▶ Required action
Take each line of the records below that contains the string "Voigt" and copy it.

↓↓↓

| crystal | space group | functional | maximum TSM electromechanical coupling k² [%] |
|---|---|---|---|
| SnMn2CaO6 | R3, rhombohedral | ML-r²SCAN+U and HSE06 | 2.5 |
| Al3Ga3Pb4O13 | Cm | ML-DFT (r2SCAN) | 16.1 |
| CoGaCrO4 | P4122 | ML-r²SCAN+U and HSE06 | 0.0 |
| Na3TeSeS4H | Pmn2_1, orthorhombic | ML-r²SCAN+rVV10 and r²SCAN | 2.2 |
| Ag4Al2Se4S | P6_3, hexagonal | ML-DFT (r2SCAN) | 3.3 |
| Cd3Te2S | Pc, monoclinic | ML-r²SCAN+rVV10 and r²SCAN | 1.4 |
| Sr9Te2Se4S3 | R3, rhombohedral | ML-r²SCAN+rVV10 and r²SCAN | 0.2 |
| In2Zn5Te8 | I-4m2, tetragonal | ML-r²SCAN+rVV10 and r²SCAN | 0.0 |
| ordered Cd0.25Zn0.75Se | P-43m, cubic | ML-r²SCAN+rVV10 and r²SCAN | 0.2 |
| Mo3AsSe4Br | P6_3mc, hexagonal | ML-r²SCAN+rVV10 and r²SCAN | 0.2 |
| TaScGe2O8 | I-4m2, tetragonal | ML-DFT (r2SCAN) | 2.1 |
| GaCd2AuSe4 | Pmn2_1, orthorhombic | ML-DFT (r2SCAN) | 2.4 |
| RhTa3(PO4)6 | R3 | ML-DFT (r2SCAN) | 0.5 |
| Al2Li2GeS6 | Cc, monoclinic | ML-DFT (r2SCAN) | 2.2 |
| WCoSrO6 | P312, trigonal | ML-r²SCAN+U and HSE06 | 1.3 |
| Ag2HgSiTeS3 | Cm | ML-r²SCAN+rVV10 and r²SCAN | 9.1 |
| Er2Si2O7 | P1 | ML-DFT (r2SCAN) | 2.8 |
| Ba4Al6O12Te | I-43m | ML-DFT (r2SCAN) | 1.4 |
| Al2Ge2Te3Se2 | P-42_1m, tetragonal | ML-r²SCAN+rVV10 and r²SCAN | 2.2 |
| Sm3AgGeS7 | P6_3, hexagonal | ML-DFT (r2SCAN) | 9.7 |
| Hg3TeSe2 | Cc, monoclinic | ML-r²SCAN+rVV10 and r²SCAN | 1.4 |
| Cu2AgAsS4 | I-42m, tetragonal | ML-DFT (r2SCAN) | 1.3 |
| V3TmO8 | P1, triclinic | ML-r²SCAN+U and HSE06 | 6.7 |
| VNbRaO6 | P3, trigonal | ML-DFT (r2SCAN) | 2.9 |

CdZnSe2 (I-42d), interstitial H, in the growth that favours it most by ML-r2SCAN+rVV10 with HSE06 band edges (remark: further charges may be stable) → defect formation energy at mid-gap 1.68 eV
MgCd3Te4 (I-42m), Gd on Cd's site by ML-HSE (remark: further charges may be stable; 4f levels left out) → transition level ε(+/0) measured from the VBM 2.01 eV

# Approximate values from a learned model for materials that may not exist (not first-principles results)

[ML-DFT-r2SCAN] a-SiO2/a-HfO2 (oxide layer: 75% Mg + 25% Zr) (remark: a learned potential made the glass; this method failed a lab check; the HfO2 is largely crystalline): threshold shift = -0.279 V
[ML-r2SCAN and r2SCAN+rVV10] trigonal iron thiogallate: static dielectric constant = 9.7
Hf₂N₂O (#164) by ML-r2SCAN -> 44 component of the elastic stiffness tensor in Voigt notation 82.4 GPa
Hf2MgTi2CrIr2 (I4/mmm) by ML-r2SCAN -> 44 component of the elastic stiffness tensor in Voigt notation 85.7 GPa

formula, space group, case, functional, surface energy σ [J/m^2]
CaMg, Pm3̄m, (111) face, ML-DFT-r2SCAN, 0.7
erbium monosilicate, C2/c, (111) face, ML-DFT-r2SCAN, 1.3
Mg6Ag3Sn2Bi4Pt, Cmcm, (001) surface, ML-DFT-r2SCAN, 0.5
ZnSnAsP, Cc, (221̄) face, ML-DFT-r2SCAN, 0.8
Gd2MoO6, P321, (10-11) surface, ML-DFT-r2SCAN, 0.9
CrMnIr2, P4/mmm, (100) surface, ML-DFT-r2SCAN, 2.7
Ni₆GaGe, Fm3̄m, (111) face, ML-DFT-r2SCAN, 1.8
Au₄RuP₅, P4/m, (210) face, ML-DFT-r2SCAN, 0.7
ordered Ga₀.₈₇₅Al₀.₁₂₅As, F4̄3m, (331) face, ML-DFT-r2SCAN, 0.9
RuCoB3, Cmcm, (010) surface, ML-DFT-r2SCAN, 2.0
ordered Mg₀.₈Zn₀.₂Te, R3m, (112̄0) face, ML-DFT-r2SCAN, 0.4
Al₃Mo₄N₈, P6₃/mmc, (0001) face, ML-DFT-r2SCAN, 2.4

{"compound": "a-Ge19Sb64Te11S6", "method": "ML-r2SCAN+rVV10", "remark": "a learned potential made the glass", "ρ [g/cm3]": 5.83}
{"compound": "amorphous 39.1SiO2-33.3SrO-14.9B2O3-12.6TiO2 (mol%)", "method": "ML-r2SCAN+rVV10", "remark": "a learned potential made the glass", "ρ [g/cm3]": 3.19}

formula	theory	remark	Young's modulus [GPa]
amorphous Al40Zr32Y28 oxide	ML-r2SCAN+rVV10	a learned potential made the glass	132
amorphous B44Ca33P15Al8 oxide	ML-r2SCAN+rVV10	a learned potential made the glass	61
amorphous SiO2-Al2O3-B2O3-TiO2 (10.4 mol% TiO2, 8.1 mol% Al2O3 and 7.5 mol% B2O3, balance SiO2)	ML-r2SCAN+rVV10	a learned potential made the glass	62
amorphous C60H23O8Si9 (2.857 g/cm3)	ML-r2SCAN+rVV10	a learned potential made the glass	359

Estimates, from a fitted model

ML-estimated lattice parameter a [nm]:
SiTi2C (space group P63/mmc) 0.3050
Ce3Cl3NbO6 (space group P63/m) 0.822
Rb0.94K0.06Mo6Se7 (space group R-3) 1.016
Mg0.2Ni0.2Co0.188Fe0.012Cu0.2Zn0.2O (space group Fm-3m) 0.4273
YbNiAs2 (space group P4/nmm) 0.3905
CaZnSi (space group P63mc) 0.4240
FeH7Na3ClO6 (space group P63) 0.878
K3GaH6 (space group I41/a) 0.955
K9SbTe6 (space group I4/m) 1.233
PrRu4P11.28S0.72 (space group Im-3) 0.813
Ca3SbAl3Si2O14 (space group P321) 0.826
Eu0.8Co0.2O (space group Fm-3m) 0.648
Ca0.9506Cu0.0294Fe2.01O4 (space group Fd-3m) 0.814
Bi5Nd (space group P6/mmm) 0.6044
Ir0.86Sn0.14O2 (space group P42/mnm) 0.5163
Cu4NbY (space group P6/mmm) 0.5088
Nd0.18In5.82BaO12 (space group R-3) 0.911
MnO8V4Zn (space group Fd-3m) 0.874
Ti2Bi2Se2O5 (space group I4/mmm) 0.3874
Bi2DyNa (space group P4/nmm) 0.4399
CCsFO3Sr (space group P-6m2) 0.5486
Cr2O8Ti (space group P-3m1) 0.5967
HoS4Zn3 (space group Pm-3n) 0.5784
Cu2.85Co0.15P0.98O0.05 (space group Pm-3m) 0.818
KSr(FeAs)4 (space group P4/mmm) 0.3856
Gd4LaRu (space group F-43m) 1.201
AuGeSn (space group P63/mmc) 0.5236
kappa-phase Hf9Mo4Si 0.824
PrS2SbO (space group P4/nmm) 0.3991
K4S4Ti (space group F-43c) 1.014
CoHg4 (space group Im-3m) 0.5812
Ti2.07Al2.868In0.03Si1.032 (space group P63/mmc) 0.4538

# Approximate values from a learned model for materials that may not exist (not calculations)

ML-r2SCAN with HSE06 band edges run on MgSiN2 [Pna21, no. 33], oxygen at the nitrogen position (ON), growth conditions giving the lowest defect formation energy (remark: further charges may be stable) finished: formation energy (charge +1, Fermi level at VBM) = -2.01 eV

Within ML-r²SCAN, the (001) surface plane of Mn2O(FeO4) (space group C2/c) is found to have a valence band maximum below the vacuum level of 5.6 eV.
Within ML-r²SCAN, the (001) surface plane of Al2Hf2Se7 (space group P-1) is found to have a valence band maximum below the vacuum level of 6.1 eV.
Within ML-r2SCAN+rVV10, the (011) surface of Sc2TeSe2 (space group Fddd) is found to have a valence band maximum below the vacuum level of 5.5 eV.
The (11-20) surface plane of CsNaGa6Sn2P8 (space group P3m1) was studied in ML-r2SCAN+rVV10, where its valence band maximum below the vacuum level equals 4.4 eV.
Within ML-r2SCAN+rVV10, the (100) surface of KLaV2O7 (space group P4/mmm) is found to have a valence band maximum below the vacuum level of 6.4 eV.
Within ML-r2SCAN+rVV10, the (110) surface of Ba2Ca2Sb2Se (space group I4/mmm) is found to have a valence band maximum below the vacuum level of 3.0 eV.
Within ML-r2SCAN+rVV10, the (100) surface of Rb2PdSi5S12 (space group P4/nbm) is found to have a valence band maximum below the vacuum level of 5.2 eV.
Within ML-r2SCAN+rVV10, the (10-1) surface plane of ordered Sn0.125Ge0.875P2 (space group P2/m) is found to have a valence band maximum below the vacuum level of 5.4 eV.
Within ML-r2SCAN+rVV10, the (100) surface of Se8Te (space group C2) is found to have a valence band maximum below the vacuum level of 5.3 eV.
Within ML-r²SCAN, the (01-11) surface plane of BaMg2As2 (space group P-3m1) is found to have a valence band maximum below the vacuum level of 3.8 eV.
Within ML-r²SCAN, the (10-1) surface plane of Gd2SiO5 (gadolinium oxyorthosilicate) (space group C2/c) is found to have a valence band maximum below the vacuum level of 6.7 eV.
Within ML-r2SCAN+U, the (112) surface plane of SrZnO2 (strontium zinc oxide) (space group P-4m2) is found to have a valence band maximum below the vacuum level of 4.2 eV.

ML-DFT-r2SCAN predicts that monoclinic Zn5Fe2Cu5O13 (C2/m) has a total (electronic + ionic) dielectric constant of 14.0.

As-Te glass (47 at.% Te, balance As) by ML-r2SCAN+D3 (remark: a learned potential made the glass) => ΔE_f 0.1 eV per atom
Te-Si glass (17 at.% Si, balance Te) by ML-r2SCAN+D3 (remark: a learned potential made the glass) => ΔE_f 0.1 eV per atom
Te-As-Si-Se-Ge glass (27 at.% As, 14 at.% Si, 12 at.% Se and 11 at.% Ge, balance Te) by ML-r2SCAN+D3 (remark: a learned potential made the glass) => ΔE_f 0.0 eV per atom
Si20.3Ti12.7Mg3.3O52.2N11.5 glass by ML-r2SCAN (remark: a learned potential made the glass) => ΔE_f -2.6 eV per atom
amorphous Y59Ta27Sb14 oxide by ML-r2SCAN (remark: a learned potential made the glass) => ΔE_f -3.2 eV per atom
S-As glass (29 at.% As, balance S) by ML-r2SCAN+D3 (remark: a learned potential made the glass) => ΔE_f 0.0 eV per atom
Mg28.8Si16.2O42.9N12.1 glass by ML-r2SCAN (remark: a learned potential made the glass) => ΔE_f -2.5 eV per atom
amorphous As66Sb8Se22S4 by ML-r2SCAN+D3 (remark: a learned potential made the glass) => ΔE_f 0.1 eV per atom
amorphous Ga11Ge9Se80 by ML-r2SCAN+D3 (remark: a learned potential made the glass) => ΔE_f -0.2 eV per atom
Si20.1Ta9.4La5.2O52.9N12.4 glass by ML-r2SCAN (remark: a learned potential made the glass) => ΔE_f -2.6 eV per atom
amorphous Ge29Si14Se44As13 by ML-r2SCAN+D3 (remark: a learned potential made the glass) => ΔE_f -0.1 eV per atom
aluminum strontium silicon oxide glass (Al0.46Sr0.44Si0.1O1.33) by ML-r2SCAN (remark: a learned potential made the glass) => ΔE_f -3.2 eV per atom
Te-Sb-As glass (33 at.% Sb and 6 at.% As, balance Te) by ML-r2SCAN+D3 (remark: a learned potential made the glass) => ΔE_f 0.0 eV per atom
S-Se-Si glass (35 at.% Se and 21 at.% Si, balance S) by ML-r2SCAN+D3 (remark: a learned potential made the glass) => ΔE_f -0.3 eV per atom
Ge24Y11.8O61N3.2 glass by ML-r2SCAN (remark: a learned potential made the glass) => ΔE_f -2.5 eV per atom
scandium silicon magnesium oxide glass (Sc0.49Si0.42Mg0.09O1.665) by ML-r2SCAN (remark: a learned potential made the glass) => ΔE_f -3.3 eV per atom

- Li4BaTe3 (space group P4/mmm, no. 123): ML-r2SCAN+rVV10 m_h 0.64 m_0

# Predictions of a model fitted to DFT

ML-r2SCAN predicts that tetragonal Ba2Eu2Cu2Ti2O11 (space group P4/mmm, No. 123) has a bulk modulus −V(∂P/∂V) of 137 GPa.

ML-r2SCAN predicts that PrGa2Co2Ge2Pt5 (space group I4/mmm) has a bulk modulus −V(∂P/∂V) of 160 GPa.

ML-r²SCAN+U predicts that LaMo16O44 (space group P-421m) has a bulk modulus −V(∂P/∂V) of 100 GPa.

↑↑↑

▶ Task response
Hf₂N₂O (#164) by ML-r2SCAN -> 44 component of the elastic stiffness tensor in Voigt notation 82.4 GPa
Hf2MgTi2CrIr2 (I4/mmm) by ML-r2SCAN -> 44 component of the elastic stiffness tensor in Voigt notation 85.7 GPa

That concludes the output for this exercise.